*WHAT NEEDS TO BE DONE:*
Give the data again exactly, stopping after the "Sr -2.375 -9.806 9.179" line.

*RECORDS FOR PROCESSING:*
# # # #

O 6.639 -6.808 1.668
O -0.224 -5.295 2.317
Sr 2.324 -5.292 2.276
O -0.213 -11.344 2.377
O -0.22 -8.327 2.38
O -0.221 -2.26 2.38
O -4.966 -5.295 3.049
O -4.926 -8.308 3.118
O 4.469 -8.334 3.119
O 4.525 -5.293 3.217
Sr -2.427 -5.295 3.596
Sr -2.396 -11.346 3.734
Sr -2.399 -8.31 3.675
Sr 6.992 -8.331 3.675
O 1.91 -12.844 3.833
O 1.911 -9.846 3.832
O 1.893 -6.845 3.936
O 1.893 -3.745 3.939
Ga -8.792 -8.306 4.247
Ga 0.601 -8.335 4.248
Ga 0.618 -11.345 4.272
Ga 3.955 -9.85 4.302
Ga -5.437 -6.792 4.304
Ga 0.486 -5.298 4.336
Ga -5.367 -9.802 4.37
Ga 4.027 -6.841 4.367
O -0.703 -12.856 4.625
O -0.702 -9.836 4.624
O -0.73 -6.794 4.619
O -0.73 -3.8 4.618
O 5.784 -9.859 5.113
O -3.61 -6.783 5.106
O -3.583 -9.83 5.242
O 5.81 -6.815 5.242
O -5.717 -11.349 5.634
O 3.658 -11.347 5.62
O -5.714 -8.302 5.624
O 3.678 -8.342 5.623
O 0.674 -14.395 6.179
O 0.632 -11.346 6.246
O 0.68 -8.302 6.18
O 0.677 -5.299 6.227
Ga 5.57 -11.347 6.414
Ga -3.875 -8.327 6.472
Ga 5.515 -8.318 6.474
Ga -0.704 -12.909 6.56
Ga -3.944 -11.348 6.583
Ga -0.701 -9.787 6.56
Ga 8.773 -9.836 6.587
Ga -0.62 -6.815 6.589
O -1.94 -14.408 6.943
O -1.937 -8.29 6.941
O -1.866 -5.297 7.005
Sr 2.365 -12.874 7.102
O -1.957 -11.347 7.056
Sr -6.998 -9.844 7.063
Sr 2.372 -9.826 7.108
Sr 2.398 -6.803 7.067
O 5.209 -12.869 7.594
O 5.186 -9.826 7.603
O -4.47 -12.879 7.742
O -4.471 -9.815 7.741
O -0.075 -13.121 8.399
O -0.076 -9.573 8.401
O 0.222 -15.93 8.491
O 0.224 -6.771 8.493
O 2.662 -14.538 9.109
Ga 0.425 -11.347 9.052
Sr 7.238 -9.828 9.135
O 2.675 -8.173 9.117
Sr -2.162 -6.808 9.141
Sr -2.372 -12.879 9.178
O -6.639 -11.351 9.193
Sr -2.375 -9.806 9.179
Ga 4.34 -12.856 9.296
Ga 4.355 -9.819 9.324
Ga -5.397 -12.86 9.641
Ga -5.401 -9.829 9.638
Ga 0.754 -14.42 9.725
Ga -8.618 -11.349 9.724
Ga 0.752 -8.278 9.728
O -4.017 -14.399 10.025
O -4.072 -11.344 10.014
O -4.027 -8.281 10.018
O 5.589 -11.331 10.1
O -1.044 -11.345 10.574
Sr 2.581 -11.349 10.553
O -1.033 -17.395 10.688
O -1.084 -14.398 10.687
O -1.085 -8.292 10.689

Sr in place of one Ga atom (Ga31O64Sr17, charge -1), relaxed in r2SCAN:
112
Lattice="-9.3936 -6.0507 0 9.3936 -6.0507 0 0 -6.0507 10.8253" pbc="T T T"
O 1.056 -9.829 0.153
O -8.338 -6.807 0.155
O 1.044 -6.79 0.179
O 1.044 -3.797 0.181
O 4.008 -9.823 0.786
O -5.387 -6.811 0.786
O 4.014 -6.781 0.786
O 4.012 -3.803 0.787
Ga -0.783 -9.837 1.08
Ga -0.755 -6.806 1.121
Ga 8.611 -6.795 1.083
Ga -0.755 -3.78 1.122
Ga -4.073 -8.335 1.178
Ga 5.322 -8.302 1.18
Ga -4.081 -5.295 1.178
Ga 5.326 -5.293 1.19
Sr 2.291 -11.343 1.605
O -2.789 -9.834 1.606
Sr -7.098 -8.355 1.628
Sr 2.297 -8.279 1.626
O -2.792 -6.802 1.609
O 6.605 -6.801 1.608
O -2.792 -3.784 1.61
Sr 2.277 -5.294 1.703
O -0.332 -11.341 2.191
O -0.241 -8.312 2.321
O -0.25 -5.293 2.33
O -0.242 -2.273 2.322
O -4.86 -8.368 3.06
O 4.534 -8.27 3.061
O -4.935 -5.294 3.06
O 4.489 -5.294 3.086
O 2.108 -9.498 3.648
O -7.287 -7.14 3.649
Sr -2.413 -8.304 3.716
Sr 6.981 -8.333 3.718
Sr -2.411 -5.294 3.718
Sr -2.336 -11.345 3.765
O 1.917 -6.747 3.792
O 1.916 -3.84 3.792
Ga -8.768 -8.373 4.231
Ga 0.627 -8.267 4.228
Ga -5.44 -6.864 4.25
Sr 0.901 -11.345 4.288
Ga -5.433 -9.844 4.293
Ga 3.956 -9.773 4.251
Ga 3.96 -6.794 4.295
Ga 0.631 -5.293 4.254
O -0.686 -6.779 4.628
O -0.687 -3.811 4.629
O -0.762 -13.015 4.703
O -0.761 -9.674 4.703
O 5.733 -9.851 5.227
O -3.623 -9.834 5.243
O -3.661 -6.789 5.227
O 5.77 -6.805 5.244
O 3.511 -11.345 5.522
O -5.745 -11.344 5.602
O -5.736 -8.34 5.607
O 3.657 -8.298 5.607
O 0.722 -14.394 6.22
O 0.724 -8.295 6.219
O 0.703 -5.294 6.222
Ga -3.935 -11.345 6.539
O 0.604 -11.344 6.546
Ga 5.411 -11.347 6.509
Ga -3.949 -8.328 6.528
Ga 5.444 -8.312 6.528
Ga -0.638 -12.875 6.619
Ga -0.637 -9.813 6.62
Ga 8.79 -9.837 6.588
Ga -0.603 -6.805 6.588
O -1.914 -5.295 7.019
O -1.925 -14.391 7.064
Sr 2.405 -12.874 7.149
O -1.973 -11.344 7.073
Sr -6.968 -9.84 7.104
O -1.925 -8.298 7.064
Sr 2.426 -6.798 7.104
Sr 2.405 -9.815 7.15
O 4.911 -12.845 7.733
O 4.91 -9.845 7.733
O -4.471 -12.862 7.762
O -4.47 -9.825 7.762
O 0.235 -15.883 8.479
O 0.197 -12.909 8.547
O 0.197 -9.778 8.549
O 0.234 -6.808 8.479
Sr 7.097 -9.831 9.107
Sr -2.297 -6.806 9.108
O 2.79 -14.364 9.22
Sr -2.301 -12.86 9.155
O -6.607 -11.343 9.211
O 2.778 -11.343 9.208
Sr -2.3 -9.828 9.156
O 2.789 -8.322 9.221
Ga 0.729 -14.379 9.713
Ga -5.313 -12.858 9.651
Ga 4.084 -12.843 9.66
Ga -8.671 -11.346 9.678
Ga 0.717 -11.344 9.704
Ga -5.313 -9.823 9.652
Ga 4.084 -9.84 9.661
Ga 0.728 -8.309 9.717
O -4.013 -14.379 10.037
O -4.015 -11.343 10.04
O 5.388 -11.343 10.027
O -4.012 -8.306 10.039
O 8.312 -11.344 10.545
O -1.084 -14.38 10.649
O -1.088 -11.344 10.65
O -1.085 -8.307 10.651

# # # #

*SOLUTION FOR THIS EXERCISE:*
O 6.639 -6.808 1.668
O -0.224 -5.295 2.317
Sr 2.324 -5.292 2.276
O -0.213 -11.344 2.377
O -0.22 -8.327 2.38
O -0.221 -2.26 2.38
O -4.966 -5.295 3.049
O -4.926 -8.308 3.118
O 4.469 -8.334 3.119
O 4.525 -5.293 3.217
Sr -2.427 -5.295 3.596
Sr -2.396 -11.346 3.734
Sr -2.399 -8.31 3.675
Sr 6.992 -8.331 3.675
O 1.91 -12.844 3.833
O 1.911 -9.846 3.832
O 1.893 -6.845 3.936
O 1.893 -3.745 3.939
Ga -8.792 -8.306 4.247
Ga 0.601 -8.335 4.248
Ga 0.618 -11.345 4.272
Ga 3.955 -9.85 4.302
Ga -5.437 -6.792 4.304
Ga 0.486 -5.298 4.336
Ga -5.367 -9.802 4.37
Ga 4.027 -6.841 4.367
O -0.703 -12.856 4.625
O -0.702 -9.836 4.624
O -0.73 -6.794 4.619
O -0.73 -3.8 4.618
O 5.784 -9.859 5.113
O -3.61 -6.783 5.106
O -3.583 -9.83 5.242
O 5.81 -6.815 5.242
O -5.717 -11.349 5.634
O 3.658 -11.347 5.62
O -5.714 -8.302 5.624
O 3.678 -8.342 5.623
O 0.674 -14.395 6.179
O 0.632 -11.346 6.246
O 0.68 -8.302 6.18
O 0.677 -5.299 6.227
Ga 5.57 -11.347 6.414
Ga -3.875 -8.327 6.472
Ga 5.515 -8.318 6.474
Ga -0.704 -12.909 6.56
Ga -3.944 -11.348 6.583
Ga -0.701 -9.787 6.56
Ga 8.773 -9.836 6.587
Ga -0.62 -6.815 6.589
O -1.94 -14.408 6.943
O -1.937 -8.29 6.941
O -1.866 -5.297 7.005
Sr 2.365 -12.874 7.102
O -1.957 -11.347 7.056
Sr -6.998 -9.844 7.063
Sr 2.372 -9.826 7.108
Sr 2.398 -6.803 7.067
O 5.209 -12.869 7.594
O 5.186 -9.826 7.603
O -4.47 -12.879 7.742
O -4.471 -9.815 7.741
O -0.075 -13.121 8.399
O -0.076 -9.573 8.401
O 0.222 -15.93 8.491
O 0.224 -6.771 8.493
O 2.662 -14.538 9.109
Ga 0.425 -11.347 9.052
Sr 7.238 -9.828 9.135
O 2.675 -8.173 9.117
Sr -2.162 -6.808 9.141
Sr -2.372 -12.879 9.178
O -6.639 -11.351 9.193
Sr -2.375 -9.806 9.179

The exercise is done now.